# [REQUIRED ACTION]
Output every record precisely.

# [DATASET]
{"compound": "tetragonal Be2SiSe4", "space_group": "I-4, #82", "method": "ML-r²SCAN+rVV10", "bulk modulus [GPa]": 61}
{"compound": "tetragonal Fe9As3Pd2C2O27", "space_group": "P4/nmm, #129", "system": "iron vacancy hopping, ion charge: 3, path: the easiest", "method": "ML-HSE06 on a learned potential's paths", "migration barrier [eV]": 1.68}
{"compound": "tetragonal SrPdPtSn2", "space_group": "P4/nmm, #129", "system": "(112) slab", "method": "ML-r2SCAN meta-GGA", "work function [eV]": 3.86}
{"compound": "tetragonal copper magnesium tin sulfide (Cu2MgSnS4)", "space_group": "I-42m, #121", "system": "migration of the copper interstitial, ion charge: 1, path: the easiest", "method": "ML-r²SCAN on a learned potential's paths", "migration barrier [eV]": 0.20}
{"compound": "Hf29.3Y10.8O29.9N29.9 glass", "method": "ML-r2SCAN meta-GGA", "remark": "a learned potential made the glass", "static dielectric constant": 23.4}
{"compound": "Cu2CdSnSe2S2", "space_group": "C2", "system": "Mg on Cu's site", "method": "ML-HSE06 hybrid DFT", "remark": "further charges may be stable", "transition level above valence band (+1/0) [eV]": 0.84}
{"compound": "monolayer α-In2Se3 (tetrahedral In down) on Pd(110)", "method": "ML-r²SCAN+rVV10 with HSE06 band edges", "remark": "this method failed a lab check", "electron barrier [eV]": 0.51}
{"compound": "rhombohedral Mg8Si5", "space_group": "R-3c, #167", "system": "neutral silicon vacancy defect (VSi), Si-rich", "method": "ML-r2SCAN meta-GGA", "formation energy [eV]": 0.66}
{"compound": "film of cubic PtSn2(110) on orthorhombic yttrium fluoride (010)", "method": "ML-r²SCAN+rVV10 with HSE06 band edges", "remark": "this method failed a lab check", "electron barrier [eV]": 3.84}
{"compound": "amorphous Si68Y21Sc11 oxynitride with 30% N", "method": "ML-r2SCAN meta-GGA", "remark": "a learned potential made the glass", "formation energy [eV/atom]": -2.56}
{"compound": "monoclinic Ca3Mg2Ag4", "space_group": "C2/m, #12", "system": "(100) slab", "method": "ML-r2SCAN meta-GGA", "work function [eV]": 2.84}
{"compound": "MgZnO (Mg fraction 0.1875)/MgZnO (Mg fraction 0.25) interface, coherently strained to (0001)-oriented AlN", "method": "ML-HSE06+SOC", "remark": "this method failed a lab check", "electron barrier from the first layer into the second [eV]": 0.08}
{"compound": "orthorhombic Hf4CoN2", "space_group": "Cmcm, #63", "system": "(001) slab", "method": "ML-r2SCAN meta-GGA", "surface energy [J/m2]": 2.33}
{"compound": "orthorhombic Zn2Ga3Hf", "space_group": "Cmmm, #65", "method": "ML-r2SCAN meta-GGA", "formation energy [eV/atom]": -0.21}
{"compound": "tetragonal Rb2CaCl4", "space_group": "I4/mmm, #139", "system": "(001) slab, from the bulk band edges", "method": "ML-HSE06 hybrid DFT", "ionization energy [eV]": 7.25}
{"compound": "tin gallium aluminum zinc oxide glass (Sn0.49Ga0.34Al0.09Zn0.08O1.705)", "method": "ML-r²SCAN+rVV10", "remark": "a learned potential made the glass", "density [g/cm³]": 5.93}
{"compound": "monoclinic BaAgB3S6", "space_group": "Cc, #9", "method": "ML-r2SCAN meta-GGA", "formation energy [eV/atom]": -0.84}
{"compound": "Bi4Au3N12", "space_group": "Im-3", "method": "ML-r2SCAN meta-GGA", "shear modulus [GPa]": 43.6}
{"compound": "amorphous Si71Bi29 oxynitride with 14% N", "method": "ML-r²SCAN+rVV10", "remark": "a learned potential made the glass", "Young's modulus [GPa]": 71}
{"compound": "orthorhombic silver thiophosphate (010)/orthorhombic silicon disulfide (010) heterojunction", "method": "ML-r²SCAN+rVV10 with HSE06 band edges", "valence offset (film less substrate) [eV]": 1.04}
{"compound": "Ca0.5Pb0.5SnO3/PbZr0.5Ge0.5O3 interface, coherently strained to (001)-oriented BaTiO3", "method": "an ML model of a dielectric-dependent hybrid+SOC", "remark": "this method failed a lab check", "electron barrier from the first layer into the second [eV]": -0.22}
{"compound": "TiGa3/cadmium telluride (001)", "method": "ML-r²SCAN with HSE06 band edges", "remark": "this method failed a lab check", "electron barrier [eV]": 0.37}
{"compound": "interface between crystalline HfVN2 and amorphous hafnium oxide", "method": "ML-r2SCAN meta-GGA", "remark": "a learned potential made the glass; this method failed a lab check", "effective work function [eV]": 3.52}
{"compound": "cubic Ba2ZnMoO6", "space_group": "Fm-3m, #225", "system": "iron substitutional on zinc (FeZn), in the growth that favours it most", "method": "ML-r²SCAN with HSE06 band edges", "remark": "further charges may be stable", "formation energy with Fermi level in mid gap [eV]": -1.20}
{"compound": "orthorhombic Hf4Sc3Cu3Ge", "space_group": "Pmmn, #59", "method": "ML-r²SCAN, quasi-harmonic to first order", "mean linear thermal expansion at 300 K by r2SCAN [10⁻⁶/K]": 9.7}
{"compound": "cubic zinc selenide (100)/β-SiB3(100) heterojunction, lattice match 2", "method": "ML-r²SCAN+rVV10 with HSE06 band edges", "valence offset (film less substrate) [eV]": -0.10}
{"compound": "Fd-3m Lu2Sn2O7(110) on P63/mmc WSe2(0001)", "method": "ML-r²SCAN+rVV10 with HSE06 band edges", "valence offset (film less substrate) [eV]": -1.89}
{"compound": "amorphous CaSiO3 on Ge", "method": "ML-r²SCAN with hybrid band edges", "remark": "a learned potential made the glass; this method failed a lab check", "electron barrier [eV]": 3.43}
{"compound": "Sb-Cd glass (18 at.% Cd, balance Sb)", "method": "ML-r²SCAN with HSE06's shift", "remark": "a learned potential made the glass; this method failed a lab check", "estimated Tauc gap [eV]": 0.29}
{"compound": "a-SiO2/a-HfO2 heterostructure with a ternary oxide interlayer of 50 cation% Po and 50 cation% Sc", "method": "ML-r2SCAN meta-GGA", "remark": "a learned potential made the glass; this method failed a lab check; the HfO2 is largely crystalline", "threshold shift [V]": -0.685}
{"compound": "Pt3Sn(111) coating on bismuth oxychloride (001) (matlockite structure)", "method": "ML-r²SCAN+rVV10 with HSE06 band edges", "electron barrier [eV]": 0.36}
{"compound": "interface between amorphous Tm0.6Ta0.4O1.9 and gallium nitride", "method": "ML-r²SCAN with hybrid band edges", "remark": "a learned potential made the glass; this method failed a lab check; 4f levels left out", "electron barrier [eV]": 1.64}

# [SOLUTION FOR THIS EXERCISE]
{"compound": "tetragonal Be2SiSe4", "space_group": "I-4, #82", "method": "ML-r²SCAN+rVV10", "bulk modulus [GPa]": 61}
{"compound": "tetragonal Fe9As3Pd2C2O27", "space_group": "P4/nmm, #129", "system": "iron vacancy hopping, ion charge: 3, path: the easiest", "method": "ML-HSE06 on a learned potential's paths", "migration barrier [eV]": 1.68}
{"compound": "tetragonal SrPdPtSn2", "space_group": "P4/nmm, #129", "system": "(112) slab", "method": "ML-r2SCAN meta-GGA", "work function [eV]": 3.86}
{"compound": "tetragonal copper magnesium tin sulfide (Cu2MgSnS4)", "space_group": "I-42m, #121", "system": "migration of the copper interstitial, ion charge: 1, path: the easiest", "method": "ML-r²SCAN on a learned potential's paths", "migration barrier [eV]": 0.20}
{"compound": "Hf29.3Y10.8O29.9N29.9 glass", "method": "ML-r2SCAN meta-GGA", "remark": "a learned potential made the glass", "static dielectric constant": 23.4}
{"compound": "Cu2CdSnSe2S2", "space_group": "C2", "system": "Mg on Cu's site", "method": "ML-HSE06 hybrid DFT", "remark": "further charges may be stable", "transition level above valence band (+1/0) [eV]": 0.84}
{"compound": "monolayer α-In2Se3 (tetrahedral In down) on Pd(110)", "method": "ML-r²SCAN+rVV10 with HSE06 band edges", "remark": "this method failed a lab check", "electron barrier [eV]": 0.51}
{"compound": "rhombohedral Mg8Si5", "space_group": "R-3c, #167", "system": "neutral silicon vacancy defect (VSi), Si-rich", "method": "ML-r2SCAN meta-GGA", "formation energy [eV]": 0.66}
{"compound": "film of cubic PtSn2(110) on orthorhombic yttrium fluoride (010)", "method": "ML-r²SCAN+rVV10 with HSE06 band edges", "remark": "this method failed a lab check", "electron barrier [eV]": 3.84}
{"compound": "amorphous Si68Y21Sc11 oxynitride with 30% N", "method": "ML-r2SCAN meta-GGA", "remark": "a learned potential made the glass", "formation energy [eV/atom]": -2.56}
{"compound": "monoclinic Ca3Mg2Ag4", "space_group": "C2/m, #12", "system": "(100) slab", "method": "ML-r2SCAN meta-GGA", "work function [eV]": 2.84}
{"compound": "MgZnO (Mg fraction 0.1875)/MgZnO (Mg fraction 0.25) interface, coherently strained to (0001)-oriented AlN", "method": "ML-HSE06+SOC", "remark": "this method failed a lab check", "electron barrier from the first layer into the second [eV]": 0.08}
{"compound": "orthorhombic Hf4CoN2", "space_group": "Cmcm, #63", "system": "(001) slab", "method": "ML-r2SCAN meta-GGA", "surface energy [J/m2]": 2.33}
{"compound": "orthorhombic Zn2Ga3Hf", "space_group": "Cmmm, #65", "method": "ML-r2SCAN meta-GGA", "formation energy [eV/atom]": -0.21}
{"compound": "tetragonal Rb2CaCl4", "space_group": "I4/mmm, #139", "system": "(001) slab, from the bulk band edges", "method": "ML-HSE06 hybrid DFT", "ionization energy [eV]": 7.25}
{"compound": "tin gallium aluminum zinc oxide glass (Sn0.49Ga0.34Al0.09Zn0.08O1.705)", "method": "ML-r²SCAN+rVV10", "remark": "a learned potential made the glass", "density [g/cm³]": 5.93}
{"compound": "monoclinic BaAgB3S6", "space_group": "Cc, #9", "method": "ML-r2SCAN meta-GGA", "formation energy [eV/atom]": -0.84}
{"compound": "Bi4Au3N12", "space_group": "Im-3", "method": "ML-r2SCAN meta-GGA", "shear modulus [GPa]": 43.6}
{"compound": "amorphous Si71Bi29 oxynitride with 14% N", "method": "ML-r²SCAN+rVV10", "remark": "a learned potential made the glass", "Young's modulus [GPa]": 71}
{"compound": "orthorhombic silver thiophosphate (010)/orthorhombic silicon disulfide (010) heterojunction", "method": "ML-r²SCAN+rVV10 with HSE06 band edges", "valence offset (film less substrate) [eV]": 1.04}
{"compound": "Ca0.5Pb0.5SnO3/PbZr0.5Ge0.5O3 interface, coherently strained to (001)-oriented BaTiO3", "method": "an ML model of a dielectric-dependent hybrid+SOC", "remark": "this method failed a lab check", "electron barrier from the first layer into the second [eV]": -0.22}
{"compound": "TiGa3/cadmium telluride (001)", "method": "ML-r²SCAN with HSE06 band edges", "remark": "this method failed a lab check", "electron barrier [eV]": 0.37}
{"compound": "interface between crystalline HfVN2 and amorphous hafnium oxide", "method": "ML-r2SCAN meta-GGA", "remark": "a learned potential made the glass; this method failed a lab check", "effective work function [eV]": 3.52}
{"compound": "cubic Ba2ZnMoO6", "space_group": "Fm-3m, #225", "system": "iron substitutional on zinc (FeZn), in the growth that favours it most", "method": "ML-r²SCAN with HSE06 band edges", "remark": "further charges may be stable", "formation energy with Fermi level in mid gap [eV]": -1.20}
{"compound": "orthorhombic Hf4Sc3Cu3Ge", "space_group": "Pmmn, #59", "method": "ML-r²SCAN, quasi-harmonic to first order", "mean linear thermal expansion at 300 K by r2SCAN [10⁻⁶/K]": 9.7}
{"compound": "cubic zinc selenide (100)/β-SiB3(100) heterojunction, lattice match 2", "method": "ML-r²SCAN+rVV10 with HSE06 band edges", "valence offset (film less substrate) [eV]": -0.10}
{"compound": "Fd-3m Lu2Sn2O7(110) on P63/mmc WSe2(0001)", "method": "ML-r²SCAN+rVV10 with HSE06 band edges", "valence offset (film less substrate) [eV]": -1.89}
{"compound": "amorphous CaSiO3 on Ge", "method": "ML-r²SCAN with hybrid band edges", "remark": "a learned potential made the glass; this method failed a lab check", "electron barrier [eV]": 3.43}
{"compound": "Sb-Cd glass (18 at.% Cd, balance Sb)", "method": "ML-r²SCAN with HSE06's shift", "remark": "a learned potential made the glass; this method failed a lab check", "estimated Tauc gap [eV]": 0.29}
{"compound": "a-SiO2/a-HfO2 heterostructure with a ternary oxide interlayer of 50 cation% Po and 50 cation% Sc", "method": "ML-r2SCAN meta-GGA", "remark": "a learned potential made the glass; this method failed a lab check; the HfO2 is largely crystalline", "threshold shift [V]": -0.685}
{"compound": "Pt3Sn(111) coating on bismuth oxychloride (001) (matlockite structure)", "method": "ML-r²SCAN+rVV10 with HSE06 band edges", "electron barrier [eV]": 0.36}
{"compound": "interface between amorphous Tm0.6Ta0.4O1.9 and gallium nitride", "method": "ML-r²SCAN with hybrid band edges", "remark": "a learned potential made the glass; this method failed a lab check; 4f levels left out", "electron barrier [eV]": 1.64}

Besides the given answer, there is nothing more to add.